◆ WORK ITEM
Search the listing below for the line containing "Estimates, from a fitted model". From there through the line containing "Mg2Fe: 31.4, 18.0, 0.03", transcribe every line exactly, both ends included.

### TASK INPUTS

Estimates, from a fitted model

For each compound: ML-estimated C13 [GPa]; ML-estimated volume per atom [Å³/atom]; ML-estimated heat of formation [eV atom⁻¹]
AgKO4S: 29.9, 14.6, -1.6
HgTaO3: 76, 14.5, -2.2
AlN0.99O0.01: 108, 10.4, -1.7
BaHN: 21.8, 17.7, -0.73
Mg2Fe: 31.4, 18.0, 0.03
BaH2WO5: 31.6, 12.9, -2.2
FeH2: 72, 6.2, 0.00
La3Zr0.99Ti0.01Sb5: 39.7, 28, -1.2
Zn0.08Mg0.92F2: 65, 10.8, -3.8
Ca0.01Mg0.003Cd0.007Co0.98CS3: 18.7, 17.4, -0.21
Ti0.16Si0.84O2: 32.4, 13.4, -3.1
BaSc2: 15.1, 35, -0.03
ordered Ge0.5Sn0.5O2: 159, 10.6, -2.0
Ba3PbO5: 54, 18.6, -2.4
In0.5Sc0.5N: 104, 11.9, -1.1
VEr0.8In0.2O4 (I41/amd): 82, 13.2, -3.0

######
### TASK INPUTS

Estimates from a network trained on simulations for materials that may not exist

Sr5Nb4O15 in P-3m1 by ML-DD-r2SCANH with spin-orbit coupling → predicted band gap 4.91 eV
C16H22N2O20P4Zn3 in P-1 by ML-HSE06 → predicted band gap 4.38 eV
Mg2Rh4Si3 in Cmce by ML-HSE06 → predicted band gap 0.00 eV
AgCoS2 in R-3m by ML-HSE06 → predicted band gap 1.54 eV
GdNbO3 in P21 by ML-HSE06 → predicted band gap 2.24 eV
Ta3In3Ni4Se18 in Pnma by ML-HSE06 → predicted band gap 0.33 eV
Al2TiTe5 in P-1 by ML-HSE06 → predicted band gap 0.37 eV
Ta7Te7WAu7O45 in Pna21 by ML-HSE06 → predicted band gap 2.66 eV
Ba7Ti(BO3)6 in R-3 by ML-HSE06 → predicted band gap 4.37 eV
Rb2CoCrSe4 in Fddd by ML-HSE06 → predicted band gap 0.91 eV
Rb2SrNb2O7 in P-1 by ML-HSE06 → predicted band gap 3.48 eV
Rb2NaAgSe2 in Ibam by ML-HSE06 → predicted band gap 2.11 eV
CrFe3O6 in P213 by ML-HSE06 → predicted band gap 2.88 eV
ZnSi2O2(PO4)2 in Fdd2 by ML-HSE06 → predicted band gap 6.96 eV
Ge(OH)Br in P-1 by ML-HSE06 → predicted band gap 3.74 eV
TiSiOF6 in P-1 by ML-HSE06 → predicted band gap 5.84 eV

######

◆ ANSWER
Estimates, from a fitted model

For each compound: ML-estimated C13 [GPa]; ML-estimated volume per atom [Å³/atom]; ML-estimated heat of formation [eV atom⁻¹]
AgKO4S: 29.9, 14.6, -1.6
HgTaO3: 76, 14.5, -2.2
AlN0.99O0.01: 108, 10.4, -1.7
BaHN: 21.8, 17.7, -0.73
Mg2Fe: 31.4, 18.0, 0.03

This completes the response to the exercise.